Transcribe the records below exactly.
★ ★ ★
Cl14 -0.00297 0.00193 -0.00028
Cl15 0.01144 -0.01434 -0.00979
Cl16 0.01614 -0.02229 0.01959
Cr1 -0.02078 0.21324 -0.00587
Cr2 0.00026 -0.00050 -0.00040
Cr3 -0.01198 0.00698 -0.00025
Cr4 -0.00275 0.00138 -0.00168
Cr5 0.01346 -0.03795 0.00333
Cr6 0.00163 -0.00209 0.00107

Cr1 moved by -0.00054 -0.00301 0.01469
O1 0.00094 -0.00079 -0.00985
O2 0.00080 0.00002 -0.00888
Na1 -0.00199 -0.00095 0.00345
Na2 0.00213 0.00332 0.00612
Cl1 -0.00274 0.00155 -0.00388
Cl2 0.00084 -0.00198 -0.00283
Cl3 -0.00064 0.00328 -0.00291
Cl4 -0.00122 0.00132 -0.00290
Cl5 0.00368 -0.00199 -0.00403
Cl6 -0.02967 0.01192 0.03981
Cl7 0.03123 -0.02689 0.05665
Cl8 0.00185 -0.00043 -0.00375
Cl9 0.00100 -0.00151 -0.00369
Cl10 -0.00045 0.00188 -0.00266
Cl11 -0.00428 -0.00434 0.01705
Cl12 -0.00068 -0.01164 0.01815
Cl13 0.00182 -0.00100 -0.00352
Cl14 -0.00323 0.00079 -0.00367
Cl15 -0.02586 0.00598 0.03251
Cl16 0.03189 -0.02108 0.05266
Cr1 0.00360 0.04898 -0.23734
Cr2 -0.00070 -0.00015 0.01117
Cr3 -0.00802 0.00045 0.02673
Cr4 -0.00240 0.00160 0.01103
Cr5 0.00069 -0.00766 0.00056
Cr6 0.00142 -0.00068 0.01400

Cr1 moved by 0.00054 0.00301 -0.01469
O1 -0.00182 0.00060 0.00515
O2 0.00009 0.00021 0.01355
Na1 -0.00199 -0.00118 -0.00551
Na2 0.00182 -0.00120 -0.00407
Cl1 0.00062 -0.00185 0.00272
Cl2 -0.00103 0.00178 0.00248
Cl3 0.00013 -0.00041 0.00328
Cl4 0.00023 -0.00175 0.00318
Cl5 -0.00027 0.00196 0.00196
Cl6 0.02895 -0.00853 -0.04026
Cl7 -0.02983 0.02256 -0.05124
Cl8 0.00186 -0.00031 0.00484
Cl9 -0.00147 0.00119 0.00324
Cl10 0.00257 -0.00157 0.00382
Cl11 0.00467 0.00493 -0.01664
Cl12 0.00102 0.00845 -0.01848
Cl13 -0.00134 0.00131 0.00396
Cl14 -0.00048 -0.00008 0.00255
Cl15 0.02376 -0.00671 -0.03132
Cl16 -0.03344 0.02335 -0.05574
Cr1 0.00123 -0.04797 0.23486
Cr2 0.00033 0.00151 -0.01204
Cr3 0.00379 -0.00179 -0.02564
Cr4 -0.00111 -0.00012 -0.01477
★ ★ ★
=== Output for this task ===
Cl14 -0.00297 0.00193 -0.00028
Cl15 0.01144 -0.01434 -0.00979
Cl16 0.01614 -0.02229 0.01959
Cr1 -0.02078 0.21324 -0.00587
Cr2 0.00026 -0.00050 -0.00040
Cr3 -0.01198 0.00698 -0.00025
Cr4 -0.00275 0.00138 -0.00168
Cr5 0.01346 -0.03795 0.00333
Cr6 0.00163 -0.00209 0.00107

Cr1 moved by -0.00054 -0.00301 0.01469
O1 0.00094 -0.00079 -0.00985
O2 0.00080 0.00002 -0.00888
Na1 -0.00199 -0.00095 0.00345
Na2 0.00213 0.00332 0.00612
Cl1 -0.00274 0.00155 -0.00388
Cl2 0.00084 -0.00198 -0.00283
Cl3 -0.00064 0.00328 -0.00291
Cl4 -0.00122 0.00132 -0.00290
Cl5 0.00368 -0.00199 -0.00403
Cl6 -0.02967 0.01192 0.03981
Cl7 0.03123 -0.02689 0.05665
Cl8 0.00185 -0.00043 -0.00375
Cl9 0.00100 -0.00151 -0.00369
Cl10 -0.00045 0.00188 -0.00266
Cl11 -0.00428 -0.00434 0.01705
Cl12 -0.00068 -0.01164 0.01815
Cl13 0.00182 -0.00100 -0.00352
Cl14 -0.00323 0.00079 -0.00367
Cl15 -0.02586 0.00598 0.03251
Cl16 0.03189 -0.02108 0.05266
Cr1 0.00360 0.04898 -0.23734
Cr2 -0.00070 -0.00015 0.01117
Cr3 -0.00802 0.00045 0.02673
Cr4 -0.00240 0.00160 0.01103
Cr5 0.00069 -0.00766 0.00056
Cr6 0.00142 -0.00068 0.01400

Cr1 moved by 0.00054 0.00301 -0.01469
O1 -0.00182 0.00060 0.00515
O2 0.00009 0.00021 0.01355
Na1 -0.00199 -0.00118 -0.00551
Na2 0.00182 -0.00120 -0.00407
Cl1 0.00062 -0.00185 0.00272
Cl2 -0.00103 0.00178 0.00248
Cl3 0.00013 -0.00041 0.00328
Cl4 0.00023 -0.00175 0.00318
Cl5 -0.00027 0.00196 0.00196
Cl6 0.02895 -0.00853 -0.04026
Cl7 -0.02983 0.02256 -0.05124
Cl8 0.00186 -0.00031 0.00484
Cl9 -0.00147 0.00119 0.00324
Cl10 0.00257 -0.00157 0.00382
Cl11 0.00467 0.00493 -0.01664
Cl12 0.00102 0.00845 -0.01848
Cl13 -0.00134 0.00131 0.00396
Cl14 -0.00048 -0.00008 0.00255
Cl15 0.02376 -0.00671 -0.03132
Cl16 -0.03344 0.02335 -0.05574
Cr1 0.00123 -0.04797 0.23486
Cr2 0.00033 0.00151 -0.01204
Cr3 0.00379 -0.00179 -0.02564
Cr4 -0.00111 -0.00012 -0.01477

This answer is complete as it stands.